* **YOUR OBJECTIVE**:
The lines to reproduce from the material below are those from the one containing "r2SCAN meta-GGA predicts that the" through the one containing "it includes the", both included; write them out exactly and add nothing.

[[ RECORD SET open ]]

r2SCAN meta-GGA predicts that Ti on the Ga site (TiGa) in hexagonal GaN (charge +1) (remark: such values missed their lab check, which had only other elements) has an average change in gallium 2p binding energy from its perfect-crystal value for 12 atoms 3.2 Å from the defect center (initial-state approximation) of 0.49 eV.
r2SCAN meta-GGA predicts that the Ge-C pair (GeGa–CO) in beta-Ga₂O₃ (charge +1, on the O site with 3 Ga at 1.84 to 1.94 Å and the Ga site with 4 O at 1.84 to 1.87 Å) (remark: such values missed their lab check, which had only other elements) has an initial-state chemical shift of the gallium 2p binding energy for one atom 2.4 Å from the centre of the defect, referenced to the perfect lattice of 0.18 eV, an initial-state chemical shift of the gallium 2p binding energy for one atom 2.6 Å from the centre of the defect, referenced to the perfect lattice of 0.14 eV, an average change in gallium 2p binding energy from its perfect-crystal value for 2 atoms 3.1 Å from the defect center (initial-state approximation) of 0.78 eV, an initial-state chemical shift of the gallium 2p binding energy for one atom 3.8 Å from the centre of the defect, referenced to the perfect lattice of 0.82 eV and an initial-state chemical shift of the gallium 2p binding energy for one atom 3.9 Å from the centre of the defect, referenced to the perfect lattice of 0.39 eV.
r2SCAN meta-GGA predicts that Y on the Ga site (YGa) in zincblende GaAs (charge 0) (remark: such values missed their lab check, which had only other elements; one k-point can split like atoms by about 0.3 eV) has an average change in gallium 2p binding energy from its perfect-crystal value for 11 atoms 4.1 Å from the defect center (initial-state approximation) of -0.01 eV.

{"formula": "Ir6Rh6Ti3Al", "sg": "Fmm2", "xc": "vdW-DF3-opt1", "remark": "doubtful: it includes the strain energy of another functional's geometry", "formation energy per atom [eV per atom]": -0.6}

{"compound": "Sr2YRh4Sn3", "space_group": "No. 115", "method": "r2SCAN", "strontium 4d density of states at the Fermi energy per eV per strontium atom": 0.43, "yttrium 4d density of states at the Fermi energy per eV per yttrium atom": 0.46, "rhodium 4d density of states at the Fermi energy per eV per rhodium atom": 0.39, "tin 5s density of states at the Fermi energy per eV per tin atom": 0.029, "tin 5p density of states at the Fermi energy per eV per tin atom": 0.40}
{"compound": "CaAg4In2", "space_group": "No. 166", "method": "r2SCAN", "4d orbital population per Ag atom (occupied states)": 9.8, "barycentre of the filled part of the Ag 4d band referenced to the Fermi energy [eV]": -4.98, "5s orbital population per In atom (occupied states)": 1.5, "barycentre of the filled part of the In 5s band referenced to the Fermi energy [eV]": -5.59, "5p orbital population per In atom (occupied states)": 2.7, "barycentre of the filled part of the In 5p band referenced to the Fermi energy [eV]": -2.31}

[[ RECORD SET closed ]]

* **RESPONSE FOR THIS EXERCISE**:
r2SCAN meta-GGA predicts that the Ge-C pair (GeGa–CO) in beta-Ga₂O₃ (charge +1, on the O site with 3 Ga at 1.84 to 1.94 Å and the Ga site with 4 O at 1.84 to 1.87 Å) (remark: such values missed their lab check, which had only other elements) has an initial-state chemical shift of the gallium 2p binding energy for one atom 2.4 Å from the centre of the defect, referenced to the perfect lattice of 0.18 eV, an initial-state chemical shift of the gallium 2p binding energy for one atom 2.6 Å from the centre of the defect, referenced to the perfect lattice of 0.14 eV, an average change in gallium 2p binding energy from its perfect-crystal value for 2 atoms 3.1 Å from the defect center (initial-state approximation) of 0.78 eV, an initial-state chemical shift of the gallium 2p binding energy for one atom 3.8 Å from the centre of the defect, referenced to the perfect lattice of 0.82 eV and an initial-state chemical shift of the gallium 2p binding energy for one atom 3.9 Å from the centre of the defect, referenced to the perfect lattice of 0.39 eV.
r2SCAN meta-GGA predicts that Y on the Ga site (YGa) in zincblende GaAs (charge 0) (remark: such values missed their lab check, which had only other elements; one k-point can split like atoms by about 0.3 eV) has an average change in gallium 2p binding energy from its perfect-crystal value for 11 atoms 4.1 Å from the defect center (initial-state approximation) of -0.01 eV.

{"formula": "Ir6Rh6Ti3Al", "sg": "Fmm2", "xc": "vdW-DF3-opt1", "remark": "doubtful: it includes the strain energy of another functional's geometry", "formation energy per atom [eV per atom]": -0.6}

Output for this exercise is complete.